_Assigned task_
Using the data that follows, say how many lines contain the word "rearrangement", giving the number by itself.

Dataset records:
{"compound": "InGaZnO4 in a low-density amorphous state at 5.53 g/cm³", "system": "O atom (bonded to 2 In and 1 Ga at 1.80 to 2.27 Å), pristine structure from quench run 4", "method": "r2SCAN with semicore states", "remark": "such values missed their lab check; a learned potential made the glass", "¹⁷O NMR quadrupolar coupling parameter C_Q [MHz]": 5.12}
{"compound": "non-crystalline In–Ga–Zn oxide with [In]:[Ga]:[Zn] = 3:1:2", "system": "O atom (bonded to 2 In and 1 Ga at 1.86 to 2.13 Å), pristine structure from quench run 5", "method": "HSE06 on r2SCAN geometries", "remark": "such values missed their lab check; a learned potential made the glass", "¹⁷O NMR quadrupolar coupling parameter C_Q [MHz]": 4.92}
{"compound": "non-crystalline In–Ga–Zn oxide with [In]:[Ga]:[Zn] = 1:3:2", "system": "O atom (bonded to 1 In, 1 Ga and 1 Zn; 2.95 Å from the defect) (the higher in coupling of 2 such) at an O vacancy holding one H (charge +1; as H on metal; the missing O was bonded to 2 In, 1 Ga and 1 Zn; nearest metals Ga at 1.7 Å, In at 2.1 Å, In at 2.6 Å, Zn at 2.6 Å and Ga at 3.7 Å)", "method": "HSE06 on r2SCAN geometries", "remark": "such values missed their lab check; a learned potential made the glass", "¹⁷O NMR quadrupolar coupling parameter C_Q [MHz]": 6.20}
{"compound": "non-crystalline Ga2O3", "system": "O atom (bonded to 3 Ga; 2.90 Å from the defect) at an O vacancy (charge 0; the missing O was bonded to 4 Ga; nearest metals Ga at 1.4 Å, Ga at 2.0 Å, Ga at 2.1 Å, Ga at 2.2 Å and Ga at 3.4 Å)", "method": "HSE06 on r2SCAN geometries", "remark": "such values missed their lab check; a learned potential made the glass", "¹⁷O NMR quadrupolar coupling parameter C_Q [MHz]": 5.01}
{"compound": "a-In-Ga-O (cation ratio In:Ga = 1:1)", "system": "O atom (bonded to 2 In and 2 Ga; to 1 In and 2 Ga without the defect; 2.61 Å from the defect) at an O vacancy (charge +2; the missing O was bonded to 2 In and 1 Ga; nearest metals Ga at 2.5 Å, In at 2.5 Å, In at 2.6 Å, Ga at 2.7 Å and In at 3.4 Å)", "method": "LAK on r2SCAN geometries", "remark": "such values missed their lab check; a learned potential made the glass; the sign means little, as η is near 1", "¹⁷O NMR quadrupolar coupling parameter C_Q [MHz]": -2.35}
{"compound": "non-crystalline In–Ga–Zn oxide with [In]:[Ga]:[Zn] = 5:1:3", "system": "O atom (bonded to 3 In; to 4 In without the defect; 2.39 Å from the defect) at an O vacancy holding one H (charge +1; as H on metal; the missing O was bonded to 3 In and 1 Zn; nearest metals In at 1.9 Å, In at 2.5 Å, In at 2.5 Å, Zn at 2.6 Å and In at 3.3 Å)", "method": "LAK on r2SCAN geometries", "remark": "such values missed their lab check; a learned potential made the glass; includes a lasting rearrangement of the glass", "¹⁷O NMR quadrupolar coupling parameter C_Q [MHz]": 4.17}
{"compound": "non-crystalline In–Ga–Zn oxide with [In]:[Ga]:[Zn] = 1:3:6", "system": "O atom (bonded to 3 Ga at 1.87 to 1.93 Å), pristine structure from quench run 2", "method": "r2SCAN with semicore states", "remark": "such values missed their lab check; a learned potential made the glass", "¹⁷O NMR quadrupolar coupling parameter C_Q [MHz]": 5.22}
{"compound": "a-In-Ga-O (cation ratio In:Ga = 3:1)", "system": "O atom (bonded to 2 In and 1 Ga at 1.81 to 2.13 Å), pristine structure from quench run 1", "method": "DFT (r2SCAN)", "remark": "such values missed their lab check; a learned potential made the glass", "¹⁷O NMR quadrupolar coupling parameter C_Q [MHz]": 5.08, "electric field gradient asymmetry parameter": 0.76}
{"compound": "amorphous In-Ga-Zn oxide (In:Ga:Zn = 3:2:1)", "system": "O atom (bonded to 3 In and 1 Ga; 3.14 Å from the defect) at interstitial H (charge +1; as a hydroxyl; nearest metals In at 2.5 Å, In at 2.7 Å, In at 2.7 Å, In at 2.9 Å and Ga at 2.9 Å)", "method": "DFT (r2SCAN)", "remark": "such values missed their lab check; a learned potential made the glass", "¹⁷O NMR quadrupolar coupling parameter C_Q [MHz]": -2.80, "electric field gradient asymmetry parameter": 0.30}
{"compound": "amorphous In2O3", "system": "O atom (bonded to 3 In; 2.59 Å from the defect) at an O vacancy holding one H (charge +1; as H on metal; the missing O was bonded to 4 In; nearest metals In at 2.0 Å, In at 2.1 Å, In at 2.4 Å, In at 2.4 Å and In at 3.7 Å)", "method": "DFT (r2SCAN)", "remark": "such values missed their lab check; a learned potential made the glass", "¹⁷O NMR quadrupolar coupling parameter C_Q [MHz]": 5.72, "electric field gradient asymmetry parameter": 0.38}
{"compound": "amorphous In-Ga-Zn oxide (In:Ga:Zn = 1:2:1)", "system": "O atom (bonded to 1 In and 2 Ga; 3.71 Å from the defect) at an O vacancy holding one H (charge -1; as H on metal; the missing O was bonded to 1 In and 2 Ga; nearest metals Ga at 1.9 Å, In at 2.5 Å, Ga at 2.7 Å, In at 3.0 Å and In at 3.6 Å)", "method": "LAK on r2SCAN geometries", "remark": "such values missed their lab check; a learned potential made the glass; metals trap two of the electrons, and in HSE06 such forms are almost never as stable as charge +1; includes a lasting rearrangement of the glass", "¹⁷O NMR quadrupolar coupling parameter C_Q [MHz]": 4.75}
{"compound": "amorphous In-Ga-Zn oxide (In:Ga:Zn = 3:1:1)", "system": "O atom (bonded to 3 In and 1 Ga; 3.02 Å from the defect) at an O vacancy holding one H (charge -1; as H on metal; the missing O was bonded to 3 In; nearest metals In at 1.8 Å, In at 1.9 Å, In at 2.1 Å, Ga at 3.5 Å and In at 3.7 Å)", "method": "DFT (r2SCAN)", "remark": "such values missed their lab check; a learned potential made the glass; it may ionize in a larger cell; metals trap two of the electrons, and in HSE06 such forms are almost never as stable as charge +1", "¹⁷O NMR quadrupolar coupling parameter C_Q [MHz]": -2.88, "electric field gradient asymmetry parameter": 0.29}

_Answer to this exercise_
2